● **About this task**
Entries follow. Give back exactly the lines starting at the one containing "Mg2Pd3Zn4; C2/m; (010)" and ending at the one containing "L12 TiIr3(111); Pm-3m;", and no other lines.

======== Recorded information

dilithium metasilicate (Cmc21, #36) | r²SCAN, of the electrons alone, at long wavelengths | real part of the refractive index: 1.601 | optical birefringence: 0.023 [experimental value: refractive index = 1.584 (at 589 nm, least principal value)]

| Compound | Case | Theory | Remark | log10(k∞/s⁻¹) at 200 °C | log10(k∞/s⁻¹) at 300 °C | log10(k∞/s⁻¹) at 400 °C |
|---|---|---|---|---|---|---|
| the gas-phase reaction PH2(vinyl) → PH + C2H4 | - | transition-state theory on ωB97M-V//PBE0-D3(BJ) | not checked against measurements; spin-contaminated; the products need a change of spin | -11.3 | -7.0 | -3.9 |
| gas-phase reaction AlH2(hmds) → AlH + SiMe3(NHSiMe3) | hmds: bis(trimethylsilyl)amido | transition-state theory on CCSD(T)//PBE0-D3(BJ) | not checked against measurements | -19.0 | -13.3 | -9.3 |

================
======== Recorded information

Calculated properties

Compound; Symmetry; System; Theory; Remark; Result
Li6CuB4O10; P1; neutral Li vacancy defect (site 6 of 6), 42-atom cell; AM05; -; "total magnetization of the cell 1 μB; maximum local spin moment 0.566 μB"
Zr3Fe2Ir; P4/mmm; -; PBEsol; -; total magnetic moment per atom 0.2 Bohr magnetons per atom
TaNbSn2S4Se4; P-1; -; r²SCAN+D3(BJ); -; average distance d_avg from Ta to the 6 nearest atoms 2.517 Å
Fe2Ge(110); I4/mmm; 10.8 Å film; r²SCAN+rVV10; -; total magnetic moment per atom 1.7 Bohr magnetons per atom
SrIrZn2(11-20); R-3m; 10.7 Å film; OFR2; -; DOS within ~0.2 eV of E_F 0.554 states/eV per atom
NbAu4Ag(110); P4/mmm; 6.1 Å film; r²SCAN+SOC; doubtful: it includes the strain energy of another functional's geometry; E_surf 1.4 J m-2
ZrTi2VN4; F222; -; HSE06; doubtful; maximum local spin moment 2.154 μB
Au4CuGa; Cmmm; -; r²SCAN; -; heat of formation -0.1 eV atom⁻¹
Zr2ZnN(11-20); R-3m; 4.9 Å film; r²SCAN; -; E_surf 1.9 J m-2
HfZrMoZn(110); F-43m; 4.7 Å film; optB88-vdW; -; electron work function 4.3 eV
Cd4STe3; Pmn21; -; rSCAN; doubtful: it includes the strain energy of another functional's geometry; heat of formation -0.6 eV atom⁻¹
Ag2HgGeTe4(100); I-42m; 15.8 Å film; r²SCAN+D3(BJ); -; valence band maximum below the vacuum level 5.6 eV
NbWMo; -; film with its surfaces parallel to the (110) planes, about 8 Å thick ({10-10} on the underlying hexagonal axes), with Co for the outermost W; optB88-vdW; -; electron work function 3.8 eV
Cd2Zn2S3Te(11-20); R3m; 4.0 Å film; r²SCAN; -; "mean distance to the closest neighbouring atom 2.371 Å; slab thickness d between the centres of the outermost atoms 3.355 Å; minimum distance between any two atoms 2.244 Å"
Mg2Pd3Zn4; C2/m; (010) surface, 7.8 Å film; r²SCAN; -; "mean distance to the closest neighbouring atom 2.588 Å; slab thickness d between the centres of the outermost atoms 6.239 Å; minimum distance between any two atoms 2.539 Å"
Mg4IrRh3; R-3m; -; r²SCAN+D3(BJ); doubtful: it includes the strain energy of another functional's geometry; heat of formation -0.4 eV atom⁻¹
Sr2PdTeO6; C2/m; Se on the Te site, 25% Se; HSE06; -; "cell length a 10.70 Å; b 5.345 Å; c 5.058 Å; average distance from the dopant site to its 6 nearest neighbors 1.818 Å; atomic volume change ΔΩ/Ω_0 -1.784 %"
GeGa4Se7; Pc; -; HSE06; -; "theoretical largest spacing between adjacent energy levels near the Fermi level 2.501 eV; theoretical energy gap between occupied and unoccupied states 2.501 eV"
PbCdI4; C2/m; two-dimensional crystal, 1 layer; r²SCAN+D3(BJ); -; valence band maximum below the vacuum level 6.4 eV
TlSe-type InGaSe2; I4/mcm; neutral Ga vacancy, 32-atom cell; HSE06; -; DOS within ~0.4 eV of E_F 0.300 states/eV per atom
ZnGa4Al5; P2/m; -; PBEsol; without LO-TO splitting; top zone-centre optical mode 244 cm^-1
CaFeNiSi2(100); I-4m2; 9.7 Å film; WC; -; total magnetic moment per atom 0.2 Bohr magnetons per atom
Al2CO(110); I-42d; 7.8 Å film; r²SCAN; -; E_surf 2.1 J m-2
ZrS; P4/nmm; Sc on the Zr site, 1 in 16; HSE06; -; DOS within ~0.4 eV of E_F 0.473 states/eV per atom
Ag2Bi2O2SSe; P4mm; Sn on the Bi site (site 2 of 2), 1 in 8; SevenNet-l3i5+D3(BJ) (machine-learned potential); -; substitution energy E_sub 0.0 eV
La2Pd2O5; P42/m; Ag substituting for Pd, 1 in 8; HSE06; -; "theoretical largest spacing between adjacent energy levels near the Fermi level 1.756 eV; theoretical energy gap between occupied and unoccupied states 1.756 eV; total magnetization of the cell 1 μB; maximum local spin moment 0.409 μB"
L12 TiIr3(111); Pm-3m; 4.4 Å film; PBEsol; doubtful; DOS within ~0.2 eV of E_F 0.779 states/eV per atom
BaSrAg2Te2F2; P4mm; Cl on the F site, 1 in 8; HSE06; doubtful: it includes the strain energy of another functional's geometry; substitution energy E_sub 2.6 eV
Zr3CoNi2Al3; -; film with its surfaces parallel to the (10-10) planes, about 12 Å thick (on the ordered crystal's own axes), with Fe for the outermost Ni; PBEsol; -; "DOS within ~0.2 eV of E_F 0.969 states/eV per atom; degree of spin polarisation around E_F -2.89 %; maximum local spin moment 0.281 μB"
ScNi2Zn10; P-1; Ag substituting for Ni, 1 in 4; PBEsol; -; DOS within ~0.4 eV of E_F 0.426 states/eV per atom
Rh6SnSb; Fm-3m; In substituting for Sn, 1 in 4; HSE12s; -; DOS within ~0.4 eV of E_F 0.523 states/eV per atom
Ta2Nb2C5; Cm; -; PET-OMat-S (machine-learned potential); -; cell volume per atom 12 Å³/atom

================
======== Recorded information

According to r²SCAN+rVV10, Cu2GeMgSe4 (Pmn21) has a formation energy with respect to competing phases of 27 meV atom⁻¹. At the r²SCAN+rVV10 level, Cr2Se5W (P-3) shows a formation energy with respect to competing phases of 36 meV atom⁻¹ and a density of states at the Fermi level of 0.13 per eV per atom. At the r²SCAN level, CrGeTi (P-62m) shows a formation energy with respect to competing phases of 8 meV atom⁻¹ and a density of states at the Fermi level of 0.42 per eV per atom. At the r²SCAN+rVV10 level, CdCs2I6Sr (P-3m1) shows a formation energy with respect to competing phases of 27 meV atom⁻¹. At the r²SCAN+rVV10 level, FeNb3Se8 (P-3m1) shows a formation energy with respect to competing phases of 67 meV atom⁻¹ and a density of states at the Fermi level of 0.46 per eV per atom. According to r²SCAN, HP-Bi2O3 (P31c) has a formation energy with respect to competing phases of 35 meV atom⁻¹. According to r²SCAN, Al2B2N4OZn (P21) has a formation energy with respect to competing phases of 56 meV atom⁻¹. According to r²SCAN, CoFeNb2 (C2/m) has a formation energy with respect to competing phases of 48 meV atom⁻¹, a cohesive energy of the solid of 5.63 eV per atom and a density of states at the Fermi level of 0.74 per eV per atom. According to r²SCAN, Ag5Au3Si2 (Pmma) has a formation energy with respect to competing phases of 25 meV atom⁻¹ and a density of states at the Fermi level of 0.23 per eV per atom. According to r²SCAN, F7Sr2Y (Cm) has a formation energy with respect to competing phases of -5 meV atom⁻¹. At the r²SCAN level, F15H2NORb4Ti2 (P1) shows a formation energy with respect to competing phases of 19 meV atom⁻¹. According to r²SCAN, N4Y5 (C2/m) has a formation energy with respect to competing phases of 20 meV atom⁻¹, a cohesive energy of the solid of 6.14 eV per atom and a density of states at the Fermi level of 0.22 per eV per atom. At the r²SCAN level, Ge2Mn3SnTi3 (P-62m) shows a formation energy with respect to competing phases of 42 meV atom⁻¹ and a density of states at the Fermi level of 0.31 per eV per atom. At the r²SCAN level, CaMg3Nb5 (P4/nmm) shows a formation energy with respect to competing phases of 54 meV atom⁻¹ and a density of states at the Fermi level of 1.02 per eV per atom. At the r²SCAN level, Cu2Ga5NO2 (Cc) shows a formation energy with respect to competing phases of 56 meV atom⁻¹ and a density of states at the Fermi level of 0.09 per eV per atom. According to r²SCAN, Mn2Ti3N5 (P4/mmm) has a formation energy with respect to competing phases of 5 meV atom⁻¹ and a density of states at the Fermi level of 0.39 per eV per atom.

================

● **Task output**
Mg2Pd3Zn4; C2/m; (010) surface, 7.8 Å film; r²SCAN; -; "mean distance to the closest neighbouring atom 2.588 Å; slab thickness d between the centres of the outermost atoms 6.239 Å; minimum distance between any two atoms 2.539 Å"
Mg4IrRh3; R-3m; -; r²SCAN+D3(BJ); doubtful: it includes the strain energy of another functional's geometry; heat of formation -0.4 eV atom⁻¹
Sr2PdTeO6; C2/m; Se on the Te site, 25% Se; HSE06; -; "cell length a 10.70 Å; b 5.345 Å; c 5.058 Å; average distance from the dopant site to its 6 nearest neighbors 1.818 Å; atomic volume change ΔΩ/Ω_0 -1.784 %"
GeGa4Se7; Pc; -; HSE06; -; "theoretical largest spacing between adjacent energy levels near the Fermi level 2.501 eV; theoretical energy gap between occupied and unoccupied states 2.501 eV"
PbCdI4; C2/m; two-dimensional crystal, 1 layer; r²SCAN+D3(BJ); -; valence band maximum below the vacuum level 6.4 eV
TlSe-type InGaSe2; I4/mcm; neutral Ga vacancy, 32-atom cell; HSE06; -; DOS within ~0.4 eV of E_F 0.300 states/eV per atom
ZnGa4Al5; P2/m; -; PBEsol; without LO-TO splitting; top zone-centre optical mode 244 cm^-1
CaFeNiSi2(100); I-4m2; 9.7 Å film; WC; -; total magnetic moment per atom 0.2 Bohr magnetons per atom
Al2CO(110); I-42d; 7.8 Å film; r²SCAN; -; E_surf 2.1 J m-2
ZrS; P4/nmm; Sc on the Zr site, 1 in 16; HSE06; -; DOS within ~0.4 eV of E_F 0.473 states/eV per atom
Ag2Bi2O2SSe; P4mm; Sn on the Bi site (site 2 of 2), 1 in 8; SevenNet-l3i5+D3(BJ) (machine-learned potential); -; substitution energy E_sub 0.0 eV
La2Pd2O5; P42/m; Ag substituting for Pd, 1 in 8; HSE06; -; "theoretical largest spacing between adjacent energy levels near the Fermi level 1.756 eV; theoretical energy gap between occupied and unoccupied states 1.756 eV; total magnetization of the cell 1 μB; maximum local spin moment 0.409 μB"
L12 TiIr3(111); Pm-3m; 4.4 Å film; PBEsol; doubtful; DOS within ~0.2 eV of E_F 0.779 states/eV per atom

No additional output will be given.